Description of the task
For the entries below, the expected answer is the line with "In's site, on", the line with "defect, 3-fold Ga-coordinated", and every line between them, exactly as written, and nothing more.

Excerpts from a dataset
+---+

Simulation summary

Crystal, Space group, Case, Theory, Remark, Result
4H-SiC, -, "Ag_Si defect, Si_h site, net magnetic moment 2 μB when the charge is -1 and 1 μB when it is -2", r²SCAN + one-dimensional multiphonon theory with HSE06 coupling, "the spin is unsure; from an extrapolated curve; other routes probably dominate; such values missed their lab check badly, and real capture can be far faster", "electron-capture cross section of the -1 charge state at 300 K, direct multiphonon process 2.3e-20 cm²; direct multiphonon hole capture cross-section at 300 K, charge state -2 1e-22 cm²"
monoclinic ZrO2, P21/c, "Hg on Zr's site, net spin 1 μB at charge -3 and 0 μB at charge -4", HISS + one-dimensional multiphonon theory with HSE06 coupling, "one charge is never the lowest (negative U); it has rearranged away from the named sites; other routes probably dominate; the repulsion is overstated; such values missed their lab check badly, and real capture can be far faster", "electron-capture cross section of the -3 charge state at 300 K, direct multiphonon process 6.1e-22 cm²"
β-Si3N4, P63/m, "Cr on Si's site, net spin 3 μB at charge -1 and 4 μB at charge -2", HSE06 + one-dimensional multiphonon theory, "such values missed their lab check badly, and real capture can be far faster", "electron-capture cross section of the -1 charge state at 300 K, direct multiphonon process 8.2e-21 cm²; electron-capture cross section of the -1 charge state at 150 K, direct multiphonon process 9.2e-22 cm²; electron-capture cross section of the -1 charge state at 450 K, direct multiphonon process 3e-20 cm²; direct multiphonon rate coefficient for electron capture at T = 300 K into the defect with initial charge q = -1 1.1e-13 cm³/s; activation energy of the electron capture cross-section near 300 K, charge state -1 0.08 eV"
monoclinic HfO2, -, "Hg_Hf defect, total spin moment of 1 μB in the +1 charge state and 0 μB in the 0 charge state", HISS + one-dimensional multiphonon theory with HSE06 coupling, "the host also self-traps holes; such values missed their lab check badly, and real capture can be far faster", "direct multiphonon hole capture cross-section at 300 K, charge state 0 2.4e-16 cm²"
2H-AlN, -, "Cd_Al defect, total spin moment of 2 μB in the +1 charge state and 1 μB in the 0 charge state", HSE06 + one-dimensional multiphonon theory, "other routes probably dominate; such values missed their lab check badly, and real capture can be far faster", "direct multiphonon hole capture cross-section at 300 K, charge state 0 1.1e-17 cm²; direct multiphonon hole capture cross-section at 150 K, charge state 0 1.7e-17 cm²; direct multiphonon hole capture cross-section at 450 K, charge state 0 8.4e-18 cm²; hole capture coefficient C_p at 300 K by direct multiphonon capture, initial charge state 0 1e-10 cm³/s; apparent activation energy E_σ for hole capture at charge 0, from the cross-section near 300 K -0.02 eV"
wurtzite GaN, #186, "B_Ga defect, total spin moment of 1 μB in the +1 charge state and 0 μB in the 0 charge state", HISS + one-dimensional multiphonon theory with HSE06 coupling, "from an extrapolated curve; other routes probably dominate; such values missed their lab check badly, and real capture can be far faster", "direct multiphonon hole capture cross-section at 300 K, charge state 0 5e-23 cm²"
wurtzite ZnO, P63mc, "vacancy of Zn, net spin 2 μB at charge 0 and 1 μB at charge -1", HSE06 + one-dimensional multiphonon theory, "the carrier changes its orbital on the way; from an extrapolated curve; near or past the s-wave limit, so it only shows fast capture; such values missed their lab check badly, and real capture can be far faster", "direct multiphonon hole capture cross-section at 300 K, charge state -1 2.8e-13 cm²; direct multiphonon hole capture cross-section at 150 K, charge state -1 4.8e-13 cm²; direct multiphonon hole capture cross-section at 450 K, charge state -1 2.1e-13 cm²; hole capture coefficient C_p at 300 K by direct multiphonon capture, initial charge state -1 2.5e-06 cm³/s; apparent activation energy E_σ for hole capture at charge -1, from the cross-section near 300 K -0.02 eV"
monoclinic InGaZnO4, #10, "Vac_O-H_i, ordered-cation cell, O site, neighbours 1 Ga + 3 In, d_avg = 2.15 Å, M = 0 μB (q = +3), M = 1 μB (q = +2), metastable at q = +2", HISS + one-dimensional multiphonon theory with HSE06 coupling, "one charge is never the lowest (negative U); the pair isn't bound at some charges; an unsure charge correction; from an extrapolated curve; near or past the s-wave limit, so it only shows fast capture; such values missed their lab check badly, and real capture can be far faster", "electron-capture cross section of the +3 charge state at 300 K, direct multiphonon process 1.1e-11 cm²"
bixbyite In2O3, Ia-3, "Cu on In's site, on the In site with 6 O neighbours at a mean 2.19 Å, net spin 2 μB at charge 0 and 1 μB at charge -1, in a metastable form at charge 0", HSE06 + one-dimensional multiphonon theory, "from an extrapolated curve; other routes probably dominate; such values missed their lab check badly, and real capture can be far faster", "electron-capture cross section of the 0 charge state at 300 K, direct multiphonon process 5.8e-17 cm²; electron-capture cross section of the 0 charge state at 150 K, direct multiphonon process 8.1e-17 cm²; electron-capture cross section of the 0 charge state at 450 K, direct multiphonon process 4.6e-17 cm²; direct multiphonon rate coefficient for electron capture at T = 300 K into the defect with initial charge q = 0 1.5e-09 cm³/s; activation energy of the electron capture cross-section near 300 K, charge state 0 -0.01 eV"
monoclinic Ga2O3, -, "C_O defect, 3-fold Ga-coordinated O site, mean distance 1.87 Å, total magnetic moment 1 μB for q = +5 and 0 μB for q = +4", DD-r²SCAN + one-dimensional multiphonon theory with HSE06 coupling, "it has rearranged away from the named sites; the same atoms are lower as another defect; an unsure charge correction; one vibration describes it poorly; other routes probably dominate; depends on where the coupling is taken; such values missed their lab check badly, and real capture can be far faster", "electron-capture cross section of the +5 charge state at 300 K, direct multiphonon process 3.7e-23 cm²"
diamond cubic Si, Fd-3m, "Pt on Si's site next to Sn on Si's site, net spin 1 μB at charge +1 and 0 μB at charge 0", DD-r²SCAN + one-dimensional multiphonon theory with HSE06 coupling, "the spin is unsure; from an extrapolated curve; such values missed their lab check badly, and real capture can be far faster", "direct multiphonon hole capture cross-section at 300 K, charge state 0 2.2e-15 cm²"
diamond-cubic Ge, #227, "Bi_Ge-Vac_Ge, total spin moment of 1 μB in the -2 charge state and 0 μB in the -3 charge state", HSE06 + one-dimensional multiphonon theory, "depends on the cell's size; other routes probably dominate; such values missed their lab check badly, and real capture can be far faster", "electron-capture cross section of the -2 charge state at 300 K, direct multiphonon process 5.4e-18 cm²; electron-capture cross section of the -2 charge state at 150 K, direct multiphonon process 3.1e-19 cm²; electron-capture cross section of the -2 charge state at 450 K, direct multiphonon process 1.6e-17 cm²; direct multiphonon rate coefficient for electron capture at T = 300 K into the defect with initial charge q = -2 1.4e-10 cm³/s; activation energy of the electron capture cross-section near 300 K, charge state -2 0.08 eV"
α-Al2O3, R-3c, "interstitial Rh, net spin 0 μB at charge +3 and 1 μB at charge +2, in a metastable form at charge +3", HSE06 + one-dimensional multiphonon theory, "from an extrapolated curve; other routes probably dominate; such values missed their lab check badly, and real capture can be far faster", "electron-capture cross section of the +3 charge state at 300 K, direct multiphonon process 2.9e-23 cm²; electron-capture cross section of the +3 charge state at 150 K, direct multiphonon process 2.3e-23 cm²; electron-capture cross section of the +3 charge state at 450 K, direct multiphonon process 1.2e-22 cm²; direct multiphonon rate coefficient for electron capture at T = 300 K into the defect with initial charge q = +3 5.5e-16 cm³/s; activation energy of the electron capture cross-section near 300 K, charge state +3 0.06 eV"
monoclinic HfZrO4, #7, "Vac_O defect, O position, neighbour shell 2 Hf + 2 Zr averaging 2.19 Å, spin moment 1 μB at q = +1, 0 μB at q = 0, metastable at q = +1", DD-r²SCAN + one-dimensional multiphonon theory with HSE06 coupling, "other routes probably dominate; such values missed their lab check badly, and real capture can be far faster", "electron-capture cross section of the +1 charge state at 300 K, direct multiphonon process 1.2e-17 cm²"
alpha-quartz SiO2, #154, "Ag_i defect, spin state with total moment 1 μB for defect charge 0 and 0 μB for defect charge -1, metastable form of the defect at charge -1", HSE06 + one-dimensional multiphonon theory, "one charge is never the lowest (negative U); near or past the s-wave limit, so it only shows fast capture; such values missed their lab check badly, and real capture can be far faster", "electron-capture cross section of the 0 charge state at 300 K, direct multiphonon process 4.2e-14 cm²; electron-capture cross section of the 0 charge state at 150 K, direct multiphonon process 4.5e-14 cm²; electron-capture cross section of the 0 charge state at 450 K, direct multiphonon process 4.4e-14 cm²; direct multiphonon rate coefficient for electron capture at T = 300 K into the defect with initial charge q = 0 7e-07 cm³/s; activation energy of the electron capture cross-section near 300 K, charge state 0 0.00 eV"
zincblende SiGe, -, "C_i defect, ordered alloy, total magnetic moment 0 μB for q = 0 and 1 μB for q = -1", r²SCAN + one-dimensional multiphonon theory with HSE06 coupling, "from an extrapolated curve; other routes probably dominate; such values missed their lab check badly, and real capture can be far faster", "direct multiphonon hole capture cross-section at 300 K, charge state -1 1.7e-19 cm²"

+---+

Reply
bixbyite In2O3, Ia-3, "Cu on In's site, on the In site with 6 O neighbours at a mean 2.19 Å, net spin 2 μB at charge 0 and 1 μB at charge -1, in a metastable form at charge 0", HSE06 + one-dimensional multiphonon theory, "from an extrapolated curve; other routes probably dominate; such values missed their lab check badly, and real capture can be far faster", "electron-capture cross section of the 0 charge state at 300 K, direct multiphonon process 5.8e-17 cm²; electron-capture cross section of the 0 charge state at 150 K, direct multiphonon process 8.1e-17 cm²; electron-capture cross section of the 0 charge state at 450 K, direct multiphonon process 4.6e-17 cm²; direct multiphonon rate coefficient for electron capture at T = 300 K into the defect with initial charge q = 0 1.5e-09 cm³/s; activation energy of the electron capture cross-section near 300 K, charge state 0 -0.01 eV"
monoclinic Ga2O3, -, "C_O defect, 3-fold Ga-coordinated O site, mean distance 1.87 Å, total magnetic moment 1 μB for q = +5 and 0 μB for q = +4", DD-r²SCAN + one-dimensional multiphonon theory with HSE06 coupling, "it has rearranged away from the named sites; the same atoms are lower as another defect; an unsure charge correction; one vibration describes it poorly; other routes probably dominate; depends on where the coupling is taken; such values missed their lab check badly, and real capture can be far faster", "electron-capture cross section of the +5 charge state at 300 K, direct multiphonon process 3.7e-23 cm²"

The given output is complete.